=== PROBLEM TO SOLVE ===
A word-for-word copy of the entries below is required.

=== PROVIDED INFORMATION ===
First-principles data

crystal	symmetry	system	method	remark	result	observed
trigonal Ca2MgO3	P-3m1, no. 164	calcium vacancy (VCa)	r2SCAN with HSE06 band edges	-	emission width at 300 K (electron capture at charge -1) 0.68 eV	-
Y2NiRu	P4/mmm	(001) surface, ending in Ni over Y	r2SCAN	-	work function 4.14 eV	-
orthorhombic ordered Ga0.75Al0.25(021) slab	Cmmm, no. 65	top layer Ga3Al, then Ga3Al	r2SCAN	-	tensile surface stress averaged over directions 0.5 N/m	-
Mg2SnSiAs4	I-4	V on Sn's site	HSE06	-	transition level above valence band (0/-1) 0.59 eV; transition level below conduction band (0/-1) 1.30 eV	-
heidornite (B5Ca3ClH2Na2O18S2)	-	substitutional silicon impurity at the boron site (SiB), site 8f at 0.17 0.01 0.82, in the growth that favours it most	r2SCAN with HSE06 band edges	-	formation energy with Fermi level at valence band top (charge +1) -2.18 eV; formation energy with Fermi level at valence band top (charge 0) 3.88 eV; formation energy with Fermi level at valence band top (charge -1) 9.05 eV	-
tetragonal Ca4GeSe5(110) slab	I4, no. 79	top layer half a layer of GeSe, then CaSe	r2SCAN+rVV10	-	outer atoms move out from slab middle (Ge) -0.25 Å; outer atoms move out from slab middle (Se) -0.01 Å	-
AgAlO2	P63/mmc	Sr on Ag's site, in equilibrium with the phases into which the crystal would decompose	r2SCAN with HSE06 band edges	further charges may be stable	formation energy with Fermi level at valence band top (charge +1) 2.25 eV; formation energy with Fermi level at valence band top (charge 0) 5.02 eV	-
half-Heusler NiSnTh(110) slab	-	top layer NiSnTh, then NiSnTh, from the bulk band edges	r2SCAN	-	ionization energy 3.77 eV	-
quartz (O2Si)	P3_221, no. 154	complex of a substitutional carbon impurity at the silicon site and a substitutional arsenic impurity at the silicon site (CSi–AsSi)	PBE0	the host may rearrange around As_Si–C_Si(-1)	binding energy (positive if they attract) (As_Si(-1) + C_Si(0) → As_Si–C_Si(-1)) 1.47 eV	-
LaMg2Ni	Cmcm	(010) surface, ending in La over 2 Mg	r2SCAN	-	tensile surface stress averaged over directions 1.3 N/m	-
orthorhombic LaO12Y7(101) slab	I2_12_12_1, no. 24	top layer O, then YO, Y2O2, YO, O and Y, from the bulk band edges	HSE06	-	electron affinity 0.48 eV	-
monoclinic B36CSc2Si9(20-1) slab	Cm, no. 8	top layer 2 Sc, then Si, from the bulk band edges	r2SCAN	-	ionization energy 4.88 eV	-
Ca2B6O11	P21/c	neutral O vacancy, site 4e at 0.4 0.12 0.1, O-rich	r2SCAN	-	unrelaxed formation energy 6.98 eV; change of net moment 0.0 μB	-
zinc blende CdS(110) slab	-	top layer CdS, then CdS, from the bulk band edges	HSE06	-	ionization energy 6.64 eV	CdS (phase not stated): ionisation energy = 6.7 eV (single crystal, (110) face, 1x1 surface)
orthorhombic Br2Cl2CuRb2(110) slab	Cmce, no. 64	top layer Cl, then Br, from the bulk band edges	r2SCAN+rVV10	-	ionization energy 6.14 eV	-
beta-Ga2O3	C2/m	S on O's site next to interstitial Li	HSE06	S_O–Li_i(+5) may not be converged; S_O(+4) may not be converged; the host may rearrange around S_O(+4)	binding energy (positive if they attract) (S_O(+4) + Li_i(+1) → S_O–Li_i(+5)) -1.05 eV	-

=== SOLUTION TO THIS EXERCISE ===
First-principles data

crystal	symmetry	system	method	remark	result	observed
trigonal Ca2MgO3	P-3m1, no. 164	calcium vacancy (VCa)	r2SCAN with HSE06 band edges	-	emission width at 300 K (electron capture at charge -1) 0.68 eV	-
Y2NiRu	P4/mmm	(001) surface, ending in Ni over Y	r2SCAN	-	work function 4.14 eV	-
orthorhombic ordered Ga0.75Al0.25(021) slab	Cmmm, no. 65	top layer Ga3Al, then Ga3Al	r2SCAN	-	tensile surface stress averaged over directions 0.5 N/m	-
Mg2SnSiAs4	I-4	V on Sn's site	HSE06	-	transition level above valence band (0/-1) 0.59 eV; transition level below conduction band (0/-1) 1.30 eV	-
heidornite (B5Ca3ClH2Na2O18S2)	-	substitutional silicon impurity at the boron site (SiB), site 8f at 0.17 0.01 0.82, in the growth that favours it most	r2SCAN with HSE06 band edges	-	formation energy with Fermi level at valence band top (charge +1) -2.18 eV; formation energy with Fermi level at valence band top (charge 0) 3.88 eV; formation energy with Fermi level at valence band top (charge -1) 9.05 eV	-
tetragonal Ca4GeSe5(110) slab	I4, no. 79	top layer half a layer of GeSe, then CaSe	r2SCAN+rVV10	-	outer atoms move out from slab middle (Ge) -0.25 Å; outer atoms move out from slab middle (Se) -0.01 Å	-
AgAlO2	P63/mmc	Sr on Ag's site, in equilibrium with the phases into which the crystal would decompose	r2SCAN with HSE06 band edges	further charges may be stable	formation energy with Fermi level at valence band top (charge +1) 2.25 eV; formation energy with Fermi level at valence band top (charge 0) 5.02 eV	-
half-Heusler NiSnTh(110) slab	-	top layer NiSnTh, then NiSnTh, from the bulk band edges	r2SCAN	-	ionization energy 3.77 eV	-
quartz (O2Si)	P3_221, no. 154	complex of a substitutional carbon impurity at the silicon site and a substitutional arsenic impurity at the silicon site (CSi–AsSi)	PBE0	the host may rearrange around As_Si–C_Si(-1)	binding energy (positive if they attract) (As_Si(-1) + C_Si(0) → As_Si–C_Si(-1)) 1.47 eV	-
LaMg2Ni	Cmcm	(010) surface, ending in La over 2 Mg	r2SCAN	-	tensile surface stress averaged over directions 1.3 N/m	-
orthorhombic LaO12Y7(101) slab	I2_12_12_1, no. 24	top layer O, then YO, Y2O2, YO, O and Y, from the bulk band edges	HSE06	-	electron affinity 0.48 eV	-
monoclinic B36CSc2Si9(20-1) slab	Cm, no. 8	top layer 2 Sc, then Si, from the bulk band edges	r2SCAN	-	ionization energy 4.88 eV	-
Ca2B6O11	P21/c	neutral O vacancy, site 4e at 0.4 0.12 0.1, O-rich	r2SCAN	-	unrelaxed formation energy 6.98 eV; change of net moment 0.0 μB	-
zinc blende CdS(110) slab	-	top layer CdS, then CdS, from the bulk band edges	HSE06	-	ionization energy 6.64 eV	CdS (phase not stated): ionisation energy = 6.7 eV (single crystal, (110) face, 1x1 surface)
orthorhombic Br2Cl2CuRb2(110) slab	Cmce, no. 64	top layer Cl, then Br, from the bulk band edges	r2SCAN+rVV10	-	ionization energy 6.14 eV	-
beta-Ga2O3	C2/m	S on O's site next to interstitial Li	HSE06	S_O–Li_i(+5) may not be converged; S_O(+4) may not be converged; the host may rearrange around S_O(+4)	binding energy (positive if they attract) (S_O(+4) + Li_i(+1) → S_O–Li_i(+5)) -1.05 eV	-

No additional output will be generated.